Exercise instructions: Nothing outside the range below should be printed. Output exactly the lines from the line with "Computed values" to the line with "We ran RPBE on the (0001) facet of Bi4Y3PbTe12", both included.
Data extracts Start Marker
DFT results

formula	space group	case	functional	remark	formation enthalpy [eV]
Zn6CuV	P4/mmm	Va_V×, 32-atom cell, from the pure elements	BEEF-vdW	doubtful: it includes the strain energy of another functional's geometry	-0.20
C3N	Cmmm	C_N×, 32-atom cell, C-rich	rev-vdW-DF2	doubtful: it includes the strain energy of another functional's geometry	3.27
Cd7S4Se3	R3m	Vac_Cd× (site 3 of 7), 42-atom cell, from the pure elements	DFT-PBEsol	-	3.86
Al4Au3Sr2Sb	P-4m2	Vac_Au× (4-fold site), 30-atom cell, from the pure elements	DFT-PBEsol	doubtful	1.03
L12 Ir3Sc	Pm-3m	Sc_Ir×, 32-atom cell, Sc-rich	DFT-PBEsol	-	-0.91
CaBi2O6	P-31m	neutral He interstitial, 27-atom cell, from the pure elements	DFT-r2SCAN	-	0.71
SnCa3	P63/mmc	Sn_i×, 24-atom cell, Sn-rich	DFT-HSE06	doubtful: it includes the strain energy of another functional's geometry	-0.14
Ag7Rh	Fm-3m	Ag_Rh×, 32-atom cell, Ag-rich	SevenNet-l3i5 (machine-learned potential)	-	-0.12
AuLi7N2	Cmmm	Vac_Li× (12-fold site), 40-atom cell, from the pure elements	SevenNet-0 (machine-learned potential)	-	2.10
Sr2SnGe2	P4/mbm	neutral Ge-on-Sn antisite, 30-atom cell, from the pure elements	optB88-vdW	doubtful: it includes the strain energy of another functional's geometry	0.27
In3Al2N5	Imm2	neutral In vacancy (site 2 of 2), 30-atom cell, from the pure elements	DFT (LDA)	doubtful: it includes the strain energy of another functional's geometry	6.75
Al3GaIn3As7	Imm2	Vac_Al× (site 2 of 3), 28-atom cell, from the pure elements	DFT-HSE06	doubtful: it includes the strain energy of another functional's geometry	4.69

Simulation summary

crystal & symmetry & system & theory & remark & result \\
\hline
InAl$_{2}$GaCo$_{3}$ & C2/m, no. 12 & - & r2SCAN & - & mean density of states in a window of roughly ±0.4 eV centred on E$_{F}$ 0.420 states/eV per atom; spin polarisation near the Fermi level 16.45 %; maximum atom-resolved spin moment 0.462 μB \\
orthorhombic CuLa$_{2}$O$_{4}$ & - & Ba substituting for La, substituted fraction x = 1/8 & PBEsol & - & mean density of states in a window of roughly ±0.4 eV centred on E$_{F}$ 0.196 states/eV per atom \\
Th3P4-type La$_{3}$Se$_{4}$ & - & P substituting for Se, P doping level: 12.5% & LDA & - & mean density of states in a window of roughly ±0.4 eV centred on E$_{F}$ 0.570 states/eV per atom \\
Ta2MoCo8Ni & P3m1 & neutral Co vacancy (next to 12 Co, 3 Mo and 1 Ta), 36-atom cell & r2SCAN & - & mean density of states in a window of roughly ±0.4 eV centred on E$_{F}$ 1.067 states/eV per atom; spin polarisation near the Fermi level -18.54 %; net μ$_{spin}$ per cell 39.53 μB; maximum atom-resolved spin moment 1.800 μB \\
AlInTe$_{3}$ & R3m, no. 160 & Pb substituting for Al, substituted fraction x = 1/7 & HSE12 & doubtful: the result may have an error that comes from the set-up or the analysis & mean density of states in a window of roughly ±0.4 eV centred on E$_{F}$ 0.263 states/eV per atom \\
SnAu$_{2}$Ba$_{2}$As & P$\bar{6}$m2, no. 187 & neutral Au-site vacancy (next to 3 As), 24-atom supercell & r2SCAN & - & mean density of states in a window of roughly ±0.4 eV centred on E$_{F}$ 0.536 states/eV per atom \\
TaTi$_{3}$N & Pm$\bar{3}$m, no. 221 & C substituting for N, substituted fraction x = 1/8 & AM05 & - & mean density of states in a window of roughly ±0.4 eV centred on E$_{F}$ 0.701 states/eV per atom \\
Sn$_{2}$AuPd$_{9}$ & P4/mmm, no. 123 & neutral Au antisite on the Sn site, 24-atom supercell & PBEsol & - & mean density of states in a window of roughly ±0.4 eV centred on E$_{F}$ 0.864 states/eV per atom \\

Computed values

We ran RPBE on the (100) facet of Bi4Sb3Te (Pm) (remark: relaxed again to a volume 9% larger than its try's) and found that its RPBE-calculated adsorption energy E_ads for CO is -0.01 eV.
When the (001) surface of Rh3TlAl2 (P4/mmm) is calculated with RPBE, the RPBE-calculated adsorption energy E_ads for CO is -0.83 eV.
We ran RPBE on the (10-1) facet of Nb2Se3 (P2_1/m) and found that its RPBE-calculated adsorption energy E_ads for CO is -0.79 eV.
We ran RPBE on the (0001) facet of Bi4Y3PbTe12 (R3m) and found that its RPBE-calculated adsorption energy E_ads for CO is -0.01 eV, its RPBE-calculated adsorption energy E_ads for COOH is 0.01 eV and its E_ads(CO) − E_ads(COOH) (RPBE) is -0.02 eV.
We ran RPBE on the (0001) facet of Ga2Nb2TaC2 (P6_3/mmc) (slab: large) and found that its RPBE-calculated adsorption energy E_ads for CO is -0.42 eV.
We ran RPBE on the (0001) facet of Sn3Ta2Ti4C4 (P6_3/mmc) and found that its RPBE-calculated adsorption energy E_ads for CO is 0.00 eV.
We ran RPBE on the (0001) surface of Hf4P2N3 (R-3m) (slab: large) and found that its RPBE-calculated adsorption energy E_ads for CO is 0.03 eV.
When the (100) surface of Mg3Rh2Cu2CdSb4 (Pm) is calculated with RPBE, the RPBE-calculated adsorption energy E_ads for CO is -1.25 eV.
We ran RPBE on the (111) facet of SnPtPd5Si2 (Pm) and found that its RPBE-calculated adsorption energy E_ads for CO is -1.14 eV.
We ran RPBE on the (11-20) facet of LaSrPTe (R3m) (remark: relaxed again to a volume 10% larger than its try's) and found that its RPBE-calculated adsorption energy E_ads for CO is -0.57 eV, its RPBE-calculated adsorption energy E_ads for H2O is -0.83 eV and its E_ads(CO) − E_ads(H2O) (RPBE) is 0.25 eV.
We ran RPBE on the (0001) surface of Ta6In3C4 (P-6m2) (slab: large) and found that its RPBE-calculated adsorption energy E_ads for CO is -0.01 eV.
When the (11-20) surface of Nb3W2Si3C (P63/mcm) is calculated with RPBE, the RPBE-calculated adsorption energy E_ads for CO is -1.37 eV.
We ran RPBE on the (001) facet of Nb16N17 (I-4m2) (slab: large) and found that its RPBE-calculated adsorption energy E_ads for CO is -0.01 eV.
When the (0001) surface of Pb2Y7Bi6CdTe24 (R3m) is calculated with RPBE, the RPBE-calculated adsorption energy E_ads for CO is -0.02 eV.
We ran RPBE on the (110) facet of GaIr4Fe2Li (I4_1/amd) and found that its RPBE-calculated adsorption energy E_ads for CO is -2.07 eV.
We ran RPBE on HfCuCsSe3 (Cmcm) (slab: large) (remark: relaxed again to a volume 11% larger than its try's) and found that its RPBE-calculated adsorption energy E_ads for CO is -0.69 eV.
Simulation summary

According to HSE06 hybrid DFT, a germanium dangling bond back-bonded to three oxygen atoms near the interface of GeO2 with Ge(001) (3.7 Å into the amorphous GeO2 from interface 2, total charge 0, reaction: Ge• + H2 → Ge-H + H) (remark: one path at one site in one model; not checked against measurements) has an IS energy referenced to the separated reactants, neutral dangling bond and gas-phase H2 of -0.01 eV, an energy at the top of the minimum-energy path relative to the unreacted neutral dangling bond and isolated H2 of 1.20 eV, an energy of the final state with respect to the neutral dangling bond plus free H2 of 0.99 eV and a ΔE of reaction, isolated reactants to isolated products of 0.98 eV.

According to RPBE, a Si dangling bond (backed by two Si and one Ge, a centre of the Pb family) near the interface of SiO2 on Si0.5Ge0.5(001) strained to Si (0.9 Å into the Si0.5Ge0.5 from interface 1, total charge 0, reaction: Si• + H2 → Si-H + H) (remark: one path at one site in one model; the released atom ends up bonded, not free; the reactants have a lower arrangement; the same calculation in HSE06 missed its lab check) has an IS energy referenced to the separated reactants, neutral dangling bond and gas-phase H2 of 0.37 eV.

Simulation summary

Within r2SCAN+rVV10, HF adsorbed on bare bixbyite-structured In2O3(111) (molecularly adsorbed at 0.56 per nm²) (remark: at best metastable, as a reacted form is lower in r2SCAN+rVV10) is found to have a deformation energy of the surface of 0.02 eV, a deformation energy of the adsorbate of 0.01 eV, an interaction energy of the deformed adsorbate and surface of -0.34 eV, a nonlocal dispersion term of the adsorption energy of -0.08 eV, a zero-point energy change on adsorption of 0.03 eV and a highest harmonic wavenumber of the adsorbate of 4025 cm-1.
Data extracts End Marker
The completed task:
Computed values

We ran RPBE on the (100) facet of Bi4Sb3Te (Pm) (remark: relaxed again to a volume 9% larger than its try's) and found that its RPBE-calculated adsorption energy E_ads for CO is -0.01 eV.
When the (001) surface of Rh3TlAl2 (P4/mmm) is calculated with RPBE, the RPBE-calculated adsorption energy E_ads for CO is -0.83 eV.
We ran RPBE on the (10-1) facet of Nb2Se3 (P2_1/m) and found that its RPBE-calculated adsorption energy E_ads for CO is -0.79 eV.
We ran RPBE on the (0001) facet of Bi4Y3PbTe12 (R3m) and found that its RPBE-calculated adsorption energy E_ads for CO is -0.01 eV, its RPBE-calculated adsorption energy E_ads for COOH is 0.01 eV and its E_ads(CO) − E_ads(COOH) (RPBE) is -0.02 eV.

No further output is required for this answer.